Task to complete
With both ends included, repeat exactly the lines of the entries below from the one containing "Ga -1.602 4.617 2.569" down to the one containing "N -3.189 5.524 3.237", and no others.
━━━━━━
Relaxed structures: amorphous Al0.9La0.1O0.91N0.39 on GaN

The learned potential PET-MAD made the insulator by melting and quenching. DFT then relaxed each cell, the stacks only partly.

A periodic stack with two interfaces, and hydrogen caps where the channel is cut (Al54Ga120H18La6N146O60), relaxed in r2SCAN:
404
Lattice="9.5674 5.5237 0 -9.5674 5.5237 0 0 0 47.5354" pbc="T T T"
Ga -1.609 2.816 0.04
Ga 1.519 2.858 0.001
Ga -0.015 5.624 0.002
Ga 6.416 5.593 0.097
Ga -4.784 8.278 0.086
Ga -1.632 8.361 0.057
Ga 0.026 0.022 0.198
N -4.796 4.665 0.579
N -1.607 4.666 0.591
N 1.578 4.699 0.621
N -3.182 7.348 0.643
N 3.205 7.359 0.58
N 0.015 7.469 0.592
N -3.188 1.902 0.689
N -0.03 1.89 0.699
N 3.131 1.947 0.678
N -7.93 4.601 0.653
N 4.847 4.607 0.661
N 7.984 4.63 0.726
Ga -4.782 4.617 2.55
Ga 3.186 7.365 2.55
Ga -3.19 1.853 2.617
Ga -0.003 1.855 2.625
Ga 3.176 1.852 2.604
Ga -1.602 4.617 2.569
Ga 1.594 4.618 2.577
Ga 4.789 4.603 2.603
Ga 7.971 4.601 2.644
Ga -3.188 7.352 2.591
Ga 0.011 7.387 2.564
Ga 1.612 10.114 2.591
N 0 0 3.237
N -4.784 2.762 3.237
N -1.595 2.762 3.237
N 1.595 2.762 3.237
N 4.784 2.762 3.237
N -6.378 5.524 3.237
N -3.189 5.524 3.237
N 0 5.524 3.237
N 3.189 5.524 3.237
N 6.378 5.524 3.237
N -1.595 8.286 3.237
N 1.595 8.286 3.237
Ga 0 0 5.194
Ga -4.784 2.762 5.194
Ga -1.595 2.762 5.194
Ga 1.595 2.762 5.194
Ga 4.784 2.762 5.194
Ga -6.378 5.524 5.194
Ga -3.189 5.524 5.194
Ga 0 5.524 5.194
Ga 3.189 5.524 5.194
Ga 6.378 5.524 5.194
Ga -1.595 8.286 5.194
Ga 1.595 8.286 5.194
N -3.189 1.841 5.835
N 0 1.841 5.835
N 3.189 1.841 5.835
N -7.973 4.603 5.835
N -4.784 4.603 5.835
N -1.595 4.603 5.835
N 1.595 4.603 5.835
N 4.784 4.603 5.835
N 7.973 4.603 5.835
N -3.189 7.365 5.835
N 0 7.365 5.835
N 3.189 7.365 5.835
Ga -3.189 1.841 7.791
Ga 0 1.841 7.791
Ga 3.189 1.841 7.791
Ga -7.973 4.603 7.791
Ga -4.784 4.603 7.791
Ga -1.595 4.603 7.791
Ga 1.595 4.603 7.791
Ga 4.784 4.603 7.791
Ga 7.973 4.603 7.791
Ga -3.189 7.365 7.791
Ga 0 7.365 7.791
Ga 3.189 7.365 7.791
N 0 0 8.432
N -4.784 2.762 8.432
N -1.595 2.762 8.432
N 1.595 2.762 8.432
N 4.784 2.762 8.432
N -6.378 5.524 8.432
N -3.189 5.524 8.432
N 0 5.524 8.432
N 3.189 5.524 8.432
N 6.378 5.524 8.432
N -1.595 8.286 8.432
N 1.595 8.286 8.432
Ga 0 0 10.389
Ga -4.784 2.762 10.389
Ga -1.595 2.762 10.389
Ga 1.595 2.762 10.389
Ga 4.784 2.762 10.389
Ga -6.378 5.524 10.389
Ga -3.189 5.524 10.389
Ga 0 5.524 10.389
Ga 3.189 5.524 10.389
Ga 6.378 5.524 10.389
Ga -1.595 8.286 10.389
Ga 1.595 8.286 10.389
N -3.189 1.841 11.029
N 0 1.841 11.029
N 3.189 1.841 11.029
N -7.973 4.603 11.029
N -4.784 4.603 11.029
N -1.595 4.603 11.029
N 1.595 4.603 11.029
N 4.784 4.603 11.029
N 7.973 4.603 11.029
N -3.189 7.365 11.029
N 0 7.365 11.029
N 3.189 7.365 11.029
H -3.189 1.841 12.049
H 0 1.841 12.049
H 3.189 1.841 12.049
H -7.973 4.603 12.049
H -1.595 4.603 12.049
H 4.784 4.603 12.049
H -3.189 7.365 12.049
H 0 7.365 12.049
H 3.189 7.365 12.049
H -3.189 1.841 16.009
H 0 1.841 16.009
H 3.189 1.841 16.009
H -7.973 4.603 16.009
H -1.595 4.603 16.009
H 4.784 4.603 16.009
H -3.189 7.365 16.009
H 0 7.365 16.009
H 3.189 7.365 16.009
N -3.189 1.841 17.029
N 0 1.841 17.029
N 3.189 1.841 17.029
N -7.973 4.603 17.029
N -4.784 4.603 17.029
N -1.595 4.603 17.029
N 1.595 4.603 17.029
N 4.784 4.603 17.029
N 7.973 4.603 17.029
N -3.189 7.365 17.029
N 0 7.365 17.029
N 3.189 7.365 17.029
Ga 0 0 17.669
Ga -4.784 2.762 17.669
Ga -1.595 2.762 17.669
Ga 1.595 2.762 17.669
Ga 4.784 2.762 17.669
Ga -6.378 5.524 17.669
Ga -3.189 5.524 17.669
Ga 0 5.524 17.669
Ga 3.189 5.524 17.669
Ga 6.378 5.524 17.669
Ga -1.595 8.286 17.669
Ga 1.595 8.286 17.669
N 0 0 19.626
N -4.784 2.762 19.626
N -1.595 2.762 19.626
N 1.595 2.762 19.626
N 4.784 2.762 19.626
N -6.378 5.524 19.626
N -3.189 5.524 19.626
N 0 5.524 19.626
N 3.189 5.524 19.626
N 6.378 5.524 19.626
N -1.595 8.286 19.626
N 1.595 8.286 19.626
Ga -3.189 1.841 20.266
Ga 0 1.841 20.266
Ga 3.189 1.841 20.266
Ga -7.973 4.603 20.266
Ga -4.784 4.603 20.266
Ga -1.595 4.603 20.266
Ga 1.595 4.603 20.266
Ga 4.784 4.603 20.266
Ga 7.973 4.603 20.266
Ga -3.189 7.365 20.266
Ga 0 7.365 20.266
Ga 3.189 7.365 20.266
N -3.189 1.841 22.223
N 0 1.841 22.223
N 3.189 1.841 22.223
N -7.973 4.603 22.223
N -4.784 4.603 22.223
N -1.595 4.603 22.223
N 1.595 4.603 22.223
N 4.784 4.603 22.223
N 7.973 4.603 22.223
N -3.189 7.365 22.223
N 0 7.365 22.223
N 3.189 7.365 22.223
Ga 0 0 22.863
Ga -4.784 2.762 22.863
Ga -1.595 2.762 22.863
Ga 1.595 2.762 22.863
Ga 4.784 2.762 22.863
Ga -6.378 5.524 22.863
Ga -3.189 5.524 22.863
Ga 0 5.524 22.863
Ga 3.189 5.524 22.863
Ga 6.378 5.524 22.863
Ga -1.595 8.286 22.863
Ga 1.595 8.286 22.863
N 0 0 24.82
N -4.784 2.762 24.82
N -1.595 2.762 24.82
N 1.595 2.762 24.82
N 4.784 2.762 24.82
N -6.378 5.524 24.82
N -3.189 5.524 24.82
N 0 5.524 24.82
N 3.189 5.524 24.82
N 6.378 5.524 24.82
N -1.595 8.286 24.82
N 1.595 8.286 24.82
Ga 4.775 4.619 25.448
Ga 7.964 4.601 25.438
Ga 6.372 7.36 25.426
Ga 0.012 1.846 25.477
Ga -4.779 4.606 25.48
Ga -1.596 4.618 25.49
Ga 1.601 4.594 25.498
Ga -3.179 7.343 25.465
Ga 0.001 7.349 25.47
Ga -6.38 7.352 25.473
Ga 3.18 7.357 25.454
Ga 1.595 10.117 25.461
N 1.626 4.514 27.438
N -4.796 4.563 27.436
N -1.602 4.598 27.432
N 4.767 4.612 27.368
N -3.164 7.293 27.421
N -0.017 7.287 27.416
N 3.155 7.336 27.388
N 6.355 7.348 27.361
N -1.621 10.103 27.367
N 1.571 10.083 27.411
N 0.032 1.826 27.483
N -6.336 7.285 27.459
Ga 4.744 8.233 27.933
Ga -4.727 8.284 27.894
Ga -1.611 2.765 27.952
Ga 6.353 5.519 28.034
Ga -1.586 8.24 27.976
Ga -0.02 11.001 27.986
Ga 1.669 2.705 28.147
Ga -6.389 5.424 28.083
Ga 0.015 5.425 28.143
Ga 1.555 8.213 28.066
Ga 3.169 5.494 28.163
Ga -3.197 5.482 28.274
O 5.132 3.08 29.722
O -1.899 2.546 29.783
O 0.298 5.245 29.919
O -1.576 8.539 29.868
O -0.222 10.903 29.87
O 2.18 2.333 30.03
O -6.643 4.987 29.964
N 3.168 5.649 30.027
N 6.389 5.594 29.977
O 4.675 8.113 29.993
N 1.435 8.15 29.983
N -3.33 5.186 30.091
Al -1.581 0.939 30.535
Al -3.27 3.455 30.49
Al 6.535 3.822 30.475
Al -0.032 9.184 30.565
Al 1.489 6.293 30.682
Al 4.737 6.286 30.695
Al 3.035 8.852 30.652
Al 3.747 2.946 30.755
Al -7.034 6.245 31.167
O -5.443 6.895 31.456
N -1.132 1.381 32.179
O -3.455 3.299 32.238
La 1.024 3.33 32.16
O 3.482 3.838 32.188
O -3.18 9.205 32.231
La -3.727 5.757 32.318
O 4.95 6.175 32.429
O 2.939 8.722 32.374
N -0.142 9.326 32.391
N 1.069 6.395 32.486
N -7.958 6.417 32.655
O -1.017 4.221 32.865
O -1.836 6.904 32.9
Al -0.032 0.138 32.958
Al -1.951 2.726 33.041
Al 4.896 4.506 32.988
Al 1.352 8.16 33.011
Al -1.71 8.64 33.158
Al -0.465 5.837 33.292
O 1.608 3.079 34.386
La 4.868 7.671 34.48
Al 1.608 1.253 34.631
O -2.43 2.304 34.643
N 4.795 4.187 34.723
N 0.015 0.255 34.81
O 1.211 8.391 34.771
Al 3.267 3.261 35.045
O -6.169 6.921 34.974
N -1.702 8.771 34.995
O -0.65 5.827 35.053
O -4.662 4.219 35.494
Al -0.068 9.62 35.475
Al -1.82 7.047 35.684
Al 6.131 3.545 35.796
Al -5.154 5.874 35.976
N -3.668 7.044 36.139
━━━━━━
Output for this exercise
Ga -1.602 4.617 2.569
Ga 1.594 4.618 2.577
Ga 4.789 4.603 2.603
Ga 7.971 4.601 2.644
Ga -3.188 7.352 2.591
Ga 0.011 7.387 2.564
Ga 1.612 10.114 2.591
N 0 0 3.237
N -4.784 2.762 3.237
N -1.595 2.762 3.237
N 1.595 2.762 3.237
N 4.784 2.762 3.237
N -6.378 5.524 3.237
N -3.189 5.524 3.237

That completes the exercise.